*Required action*
Produce word for word the lines of the data below running from the one that has "ML-r²SCAN+U | 5.3 |" to the one that has "ML-r²SCAN+rVV10 | 1.10 |", inclusive, and no others.

*The input*
| formula | space group | case | theory | lattice thermal conductivity κL for 100 nm grains [W/(m·K)] |
|---|---|---|---|---|
| indium nickel platinum oxide In2Ni9Pt7O26 | Ccce, orthorhombic | 300 K | ML-r²SCAN+U | 7.7 |
| indium gallium antimonide InGa4Sb5 | Imm2, orthorhombic | 300 K | ML-r²SCAN+rVV10 | 5.8 |
| Li6Ni13HClO16 | P-1 | at 300 K | ML-r²SCAN+U | 5.3 |
| scandium molybdenum oxide Sc6MoO12 | R-3, rhombohedral | 300 K | ML-DFT (r2SCAN) | 3.28 |
| calcium hafnium palladium oxide CaHf2PdO6 | Pc, monoclinic | 300 K | ML-DFT (r2SCAN) | 3.12 |
| Zn2SnGeAs4 | I-4, tetragonal | 300 K | ML-DFT (r2SCAN) | 6.1 |
| Na3InS3 | P-43m | at 300 K | ML-DFT (r2SCAN) | 0.85 |
| K2GeSe2 | Immm, orthorhombic | 300 K | ML-r²SCAN+rVV10 | 1.10 |
| CuZr2O5 | P212121 | at 300 K | ML-r²SCAN+U | 2.68 |
| CuRhAl2O4 | P-6m2 | at 300 K | ML-DFT (r2SCAN) | 27.8 |
| barium strontium aluminum arsenide Ba2SrAl2As4 | C2/m, monoclinic | 300 K | ML-r²SCAN+rVV10 | 1.88 |
| emplectite (BiCuS2) | - | 300 K | ML-r²SCAN+rVV10 | 1.60 |
| LiSiPO4 | Pnma, orthorhombic | 300 K | ML-r²SCAN+U | 3.36 |
| barium magnesium oxide BaMgO2 | P3121, trigonal | 300 K | ML-DFT (r2SCAN) | 2.50 |
| strontium oxide chloride | P63mc, hexagonal | 300 K | ML-r²SCAN+rVV10 | 0.83 |
| Ag2CdSiS4 | I-42m, tetragonal | 300 K | ML-DFT (r2SCAN) | 0.55 |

1. LiLaBi2 in P4/nmm: ML-DFT (r2SCAN) C11 83 GPa
2. Mg4NiGa4 in P-4: ML-DFT (r2SCAN) C11 98 GPa
3. Sn3Ho2Ge3Te3Se9 in Cm, monoclinic: ML-DFT (r2SCAN) C11 61 GPa
4. Co8RuSn3 in R3m, rhombohedral: ML-DFT (r2SCAN) C11 265 GPa
5. AlLi5S8 in F-43m, cubic: ML-DFT (r2SCAN) C11 66 GPa
6. Ti3RuCd2 in P4/mmm: ML-DFT (r2SCAN) C11 223 GPa
7. Sn2NiPt6 in P-62m, hexagonal: ML-DFT (r2SCAN) C11 278 GPa
8. Al5Ta4Ca in P4/mmm, tetragonal: ML-DFT (r2SCAN) C11 192 GPa
9. Ag5PdBa6 in Cmmm, orthorhombic: ML-DFT (r2SCAN) C11 48 GPa
10. Hg2Ni3Zn6Gd3Na3Se17 in Fdd2, orthorhombic: ML-r2SCAN+rVV10 C11 90 GPa
11. Fe3Mg5Sr8Ba3 in Fm-3m, cubic: ML-DFT (r2SCAN) C11 34 GPa
12. Ga2Ir2Cu in I4/mmm, tetragonal: ML-DFT (r2SCAN) C11 305 GPa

Predictions of a model fitted to DFT for materials that may not exist.

ML-r2SCAN shifted to the HSE06 gap run on FeTiNbO6 (space group P42nm) finished: direct absorption coefficient at 589 nm = 0.0 per μm
ML-r2SCAN+rVV10 shifted to the HSE06 gap run on Ga3Al3Na4N6 (space group P21/c) finished: direct absorption coefficient at 589 nm = 0.1 per μm
ML-r2SCAN shifted to the HSE06 gap+SOC run on Cs12K7Mg4Bi3Sb6 (space group P-6m2) finished: direct absorption coefficient at 589 nm = 20.7 per μm
ML-r2SCAN shifted to the HSE06 gap run on MnSrF6 (space group R-3) finished: direct absorption coefficient at 589 nm = 0.0 per μm
ML-r2SCAN+U shifted to the HSE06 gap run on Ti3Ba2Cs9O24 (space group P3m1) finished: direct absorption coefficient at 589 nm = 0.0 per μm
ML-r2SCAN shifted to the HSE06 gap run on CoLaO2 (space group P63/mmc) finished: direct absorption coefficient at 589 nm = 1.4 per μm
ML-r2SCAN shifted to the HSE06 gap run on BiPO4 (bismuth(III) phosphate) (space group I41/amd) finished: direct absorption coefficient at 589 nm = 0.0 per μm
ML-r2SCAN shifted to the HSE06 gap run on SrCl2F8 (space group I422) finished: direct absorption coefficient at 589 nm = 0.0 per μm
ML-r2SCAN shifted to the HSE06 gap run on BiCu3Al6RaO16 (space group P-1) finished: direct absorption coefficient at 589 nm = 0.0 per μm
ML-r2SCAN+rVV10 shifted to the HSE06 gap run on Sr2GdI7 (space group P21/c) finished: direct absorption coefficient at 589 nm = 0.0 per μm
ML-r2SCAN+U shifted to the HSE06 gap run on Li3FeC(Nb2O7)2 (space group P1) finished: direct absorption coefficient at 589 nm = 0.0 per μm
ML-r2SCAN+U shifted to the HSE06 gap run on Co3MnH6O6F2 (space group P-1) finished: direct absorption coefficient at 589 nm = 0.0 per μm
ML-r2SCAN+rVV10 shifted to the HSE06 gap run on Ba3GaSb3 (space group Cmce) finished: direct absorption coefficient at 589 nm = 22.0 per μm
ML-r2SCAN+rVV10 shifted to the HSE06 gap run on ScN2H6Br3 (space group Pc) finished: direct absorption coefficient at 589 nm = 0.0 per μm
ML-r2SCAN+rVV10 shifted to the HSE06 gap run on Fr5K6EuAl3Cl22 (space group Cmmm) finished: direct absorption coefficient at 589 nm = 0.0 per μm
ML-r2SCAN+rVV10 shifted to the HSE06 gap run on Pu4Y2Ca3Rb6Se2S13 (space group C2/m) finished: direct absorption coefficient at 589 nm = 0.1 per μm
Crystal, Space group, Theory, "Average LTC at 300 K excluding isotope scattering, from r2SCAN Boltzmann transport calculations [W m⁻¹ K⁻¹]"
Li2Se, "Pnma, #62", ML-r2SCAN, 1.6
InCuO2 [P63/mmc], hydrogen interstitial | ML-r2SCAN with HSE06 band edges (remark: further charges may be stable) | (+1/0) CTL above the VBM: 0.98 eV
TaRuSb [F-43m], Te on Sb's site | ML-DD-RSH-CAM (remark: further charges may be stable) | (+1/0) CTL above the VBM: 1.21 eV
Ba3As14 [P21/c], S on As's site | ML-r2SCAN+rVV10 with HSE06 band edges (remark: further charges may be stable) | (+1/0) CTL above the VBM: 1.02 eV
ZnBeSi2P4 [I-4], germanium substituting for phosphorus | ML-r2SCAN with HSE06 band edges (remark: further charges may be stable) | (+1/0) CTL above the VBM: 0.25 eV
AuNa5P2 [P63/mmc], rhodium substituting for gold | ML-HSE06 (remark: further charges may be stable) | (+1/0) CTL above the VBM: 0.20 eV
Al2Ag2Te3S [C2], titanium substituting for aluminum | ML-HSE06 (remark: further charges may be stable) | (+1/0) CTL above the VBM: 0.44 eV
InZnAgSe3 [Cm], aluminum substituting for zinc | ML-DD-RSH-CAM (remark: further charges may be stable) | (+1/0) CTL above the VBM: 1.33 eV
BaTiO3 [P-1], interstitial barium | ML-HSE06 (remark: further charges may be stable) | (+1/0) CTL above the VBM: 4.82 eV
AlCsP2Se2S5 [C2], gadolinium substituting for phosphorus | ML-HSE06 (remark: further charges may be stable; 4f levels left out) | (+1/0) CTL above the VBM: 0.65 eV
CuPtSbS3 [Fmm2], Pt on Sb's site | ML-HSE06 (remark: further charges may be stable) | (+1/0) CTL above the VBM: 0.19 eV
Zn2Si2SbAs3 [C2], Al on Zn's site | ML-r2SCAN with HSE06 band edges (remark: further charges may be stable) | (+1/0) CTL above the VBM: 1.37 eV
AuLaBaTeSe2 [Cmcm], strontium substituting for gold | ML-r2SCAN+rVV10 with HSE06 band edges (remark: further charges may be stable) | (+1/0) CTL above the VBM: 1.69 eV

Estimates, from a fitted model

Columns: ML-estimated formation enthalpy [eV atom⁻¹]; ML-estimated thermal conductivity [W/(cm K)]; ML-estimated volume per atom [Å³ per atom]
P2PtO6F2: -1.96 0.0415 13.02
Sr0.25Eu0.75Bi2 [Cmcm]: -0.71 0.072 31.7
Gd0.95Y0.05MnO2.968: -2.99 0.0254 11.73
Sn2AgICl4: -0.88 0.00339 28.0
Sc2MgO4: -3.69 0.115 11.70
RhC3: 0.44 0.406 10.46
CSClF3: -1.02 0.0123 17.81
Al9Ni3Mg: -0.38 0.364 15.33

Neural-network predictions for known or invented materials (not first-principles results)

a-SiO2/a-HfO2 interface with Ag–Ga oxide interlayer (cation ratio 75:25)
functional: ML-DFT (r2SCAN)
remark: a learned potential made the glass; this method failed a lab check; the HfO2 is largely crystalline
ΔV_th: -0.795 V

Ta2PdO7 (Cmmm), (110)-oriented surface
functional: ML-r2SCAN+rVV10
WF: 7.04 eV

SrYGaO4 (Cmcm), (010) surface
functional: ML-DFT (r2SCAN)
ionization potential (IP): 4.88 eV

Sn2IrLa4 (P2_1/m)
functional: ML-DFT (r2SCAN)
ħω_p: 1.75 eV

ZrN (100)/ML PdSe2 contact
functional: ML-r2SCAN+rVV10 with HSE06 band edges
remark: this method failed a lab check
Schottky barrier height for electrons: 0.93 eV

PdCoO2 (0001) (R-3m) on top of RbLaSe2 (10-14) (R-3m)
functional: ML-r2SCAN+rVV10 with HSE06 band edges
remark: this method failed a lab check
Schottky barrier height for electrons: 0.75 eV

NiSi2 on 6H-SiC(0001)
functional: ML-r2SCAN with HSE06 band edges
remark: this method failed a lab check
Schottky barrier height for electrons: 0.82 eV

Ir5O8 (F-43m), (100)-oriented surface
functional: ML-RPBE
OOH adsorption energy (RPBE): 3.59 eV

*Answer section*
| Li6Ni13HClO16 | P-1 | at 300 K | ML-r²SCAN+U | 5.3 |
| scandium molybdenum oxide Sc6MoO12 | R-3, rhombohedral | 300 K | ML-DFT (r2SCAN) | 3.28 |
| calcium hafnium palladium oxide CaHf2PdO6 | Pc, monoclinic | 300 K | ML-DFT (r2SCAN) | 3.12 |
| Zn2SnGeAs4 | I-4, tetragonal | 300 K | ML-DFT (r2SCAN) | 6.1 |
| Na3InS3 | P-43m | at 300 K | ML-DFT (r2SCAN) | 0.85 |
| K2GeSe2 | Immm, orthorhombic | 300 K | ML-r²SCAN+rVV10 | 1.10 |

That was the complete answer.